• HOW TO COMPLETE THIS TASK: Look through the data below and extract, unchanged, the lines from the one that contains "Sc6Al2Ga3TeRh12 (P1) was" to the one that contains "Pd2SiC (P6_3/mmc) was", both included.

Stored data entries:

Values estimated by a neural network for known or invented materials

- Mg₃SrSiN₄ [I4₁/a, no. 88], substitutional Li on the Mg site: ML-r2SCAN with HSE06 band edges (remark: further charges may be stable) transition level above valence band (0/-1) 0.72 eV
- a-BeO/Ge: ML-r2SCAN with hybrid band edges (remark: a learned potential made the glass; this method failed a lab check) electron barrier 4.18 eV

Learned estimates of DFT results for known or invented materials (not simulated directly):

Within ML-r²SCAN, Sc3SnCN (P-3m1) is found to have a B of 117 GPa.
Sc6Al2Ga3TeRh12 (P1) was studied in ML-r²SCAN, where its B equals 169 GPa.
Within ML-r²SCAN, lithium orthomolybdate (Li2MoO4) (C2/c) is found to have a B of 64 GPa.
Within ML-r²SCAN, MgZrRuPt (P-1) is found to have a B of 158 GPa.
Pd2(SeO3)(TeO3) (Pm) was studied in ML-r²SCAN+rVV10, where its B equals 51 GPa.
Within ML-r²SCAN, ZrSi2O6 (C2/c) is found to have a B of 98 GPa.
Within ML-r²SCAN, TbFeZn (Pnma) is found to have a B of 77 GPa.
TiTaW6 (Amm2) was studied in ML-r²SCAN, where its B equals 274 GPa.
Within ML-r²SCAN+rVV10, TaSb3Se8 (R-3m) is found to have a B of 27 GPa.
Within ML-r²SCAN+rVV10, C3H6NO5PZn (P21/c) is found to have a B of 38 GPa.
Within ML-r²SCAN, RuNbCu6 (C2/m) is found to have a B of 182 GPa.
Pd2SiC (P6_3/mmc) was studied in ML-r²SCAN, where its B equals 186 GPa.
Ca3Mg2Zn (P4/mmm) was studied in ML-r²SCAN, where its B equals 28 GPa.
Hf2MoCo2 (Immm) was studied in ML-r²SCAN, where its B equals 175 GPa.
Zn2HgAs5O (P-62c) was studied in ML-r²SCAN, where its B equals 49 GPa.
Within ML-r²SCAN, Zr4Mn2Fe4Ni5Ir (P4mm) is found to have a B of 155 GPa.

• PROBLEM SOLUTION:
Sc6Al2Ga3TeRh12 (P1) was studied in ML-r²SCAN, where its B equals 169 GPa.
Within ML-r²SCAN, lithium orthomolybdate (Li2MoO4) (C2/c) is found to have a B of 64 GPa.
Within ML-r²SCAN, MgZrRuPt (P-1) is found to have a B of 158 GPa.
Pd2(SeO3)(TeO3) (Pm) was studied in ML-r²SCAN+rVV10, where its B equals 51 GPa.
Within ML-r²SCAN, ZrSi2O6 (C2/c) is found to have a B of 98 GPa.
Within ML-r²SCAN, TbFeZn (Pnma) is found to have a B of 77 GPa.
TiTaW6 (Amm2) was studied in ML-r²SCAN, where its B equals 274 GPa.
Within ML-r²SCAN+rVV10, TaSb3Se8 (R-3m) is found to have a B of 27 GPa.
Within ML-r²SCAN+rVV10, C3H6NO5PZn (P21/c) is found to have a B of 38 GPa.
Within ML-r²SCAN, RuNbCu6 (C2/m) is found to have a B of 182 GPa.
Pd2SiC (P6_3/mmc) was studied in ML-r²SCAN, where its B equals 186 GPa.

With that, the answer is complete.